- [WHAT TO WORK ON]
Return only that part of the material below which starts with the line containing "Compound & Symmetry" and goes on through the line containing "form & 2.58 \\", restated exactly.

- [EXERCISE MATERIALS]
###
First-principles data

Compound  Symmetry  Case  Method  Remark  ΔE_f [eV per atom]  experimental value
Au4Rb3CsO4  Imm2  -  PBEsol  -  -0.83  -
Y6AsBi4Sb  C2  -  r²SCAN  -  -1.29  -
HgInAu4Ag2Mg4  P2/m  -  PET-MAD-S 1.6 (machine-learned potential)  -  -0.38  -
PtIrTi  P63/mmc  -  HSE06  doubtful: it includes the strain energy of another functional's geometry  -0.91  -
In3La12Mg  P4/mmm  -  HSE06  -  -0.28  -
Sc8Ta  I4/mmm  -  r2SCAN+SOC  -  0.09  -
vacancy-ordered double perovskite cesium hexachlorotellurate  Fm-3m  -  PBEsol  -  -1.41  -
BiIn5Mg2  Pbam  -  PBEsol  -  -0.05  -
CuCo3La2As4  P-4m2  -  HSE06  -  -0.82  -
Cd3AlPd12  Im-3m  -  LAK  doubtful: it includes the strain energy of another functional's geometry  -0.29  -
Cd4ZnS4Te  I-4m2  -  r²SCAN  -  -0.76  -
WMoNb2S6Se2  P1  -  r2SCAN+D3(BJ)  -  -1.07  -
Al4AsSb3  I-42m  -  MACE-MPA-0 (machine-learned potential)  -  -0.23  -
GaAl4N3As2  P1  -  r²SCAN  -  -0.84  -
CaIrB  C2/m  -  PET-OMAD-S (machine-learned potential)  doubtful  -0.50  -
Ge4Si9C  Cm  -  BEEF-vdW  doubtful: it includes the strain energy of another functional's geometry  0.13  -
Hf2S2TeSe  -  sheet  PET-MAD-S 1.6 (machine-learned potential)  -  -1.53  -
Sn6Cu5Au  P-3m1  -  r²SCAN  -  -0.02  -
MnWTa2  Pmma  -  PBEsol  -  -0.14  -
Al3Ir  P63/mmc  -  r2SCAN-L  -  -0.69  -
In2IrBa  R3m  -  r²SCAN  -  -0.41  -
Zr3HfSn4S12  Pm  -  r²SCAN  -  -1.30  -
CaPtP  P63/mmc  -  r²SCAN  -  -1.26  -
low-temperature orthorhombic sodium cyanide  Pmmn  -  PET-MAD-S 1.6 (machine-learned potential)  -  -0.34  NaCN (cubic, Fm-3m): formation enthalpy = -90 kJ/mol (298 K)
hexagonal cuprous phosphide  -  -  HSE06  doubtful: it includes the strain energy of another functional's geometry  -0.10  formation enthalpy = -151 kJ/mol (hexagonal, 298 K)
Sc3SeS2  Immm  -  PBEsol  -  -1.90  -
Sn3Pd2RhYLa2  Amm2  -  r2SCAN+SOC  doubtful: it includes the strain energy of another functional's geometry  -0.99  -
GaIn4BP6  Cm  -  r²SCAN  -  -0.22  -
###
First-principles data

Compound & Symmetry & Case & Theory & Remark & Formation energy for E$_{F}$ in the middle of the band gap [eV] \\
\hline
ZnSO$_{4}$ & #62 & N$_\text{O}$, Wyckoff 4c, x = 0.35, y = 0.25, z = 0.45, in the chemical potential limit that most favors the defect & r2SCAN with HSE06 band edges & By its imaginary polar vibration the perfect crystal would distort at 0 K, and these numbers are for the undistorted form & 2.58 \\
###
- [EXERCISE OUTPUT]
Compound & Symmetry & Case & Theory & Remark & Formation energy for E$_{F}$ in the middle of the band gap [eV] \\
\hline
ZnSO$_{4}$ & #62 & N$_\text{O}$, Wyckoff 4c, x = 0.35, y = 0.25, z = 0.45, in the chemical potential limit that most favors the defect & r2SCAN with HSE06 band edges & By its imaginary polar vibration the perfect crystal would distort at 0 K, and these numbers are for the undistorted form & 2.58 \\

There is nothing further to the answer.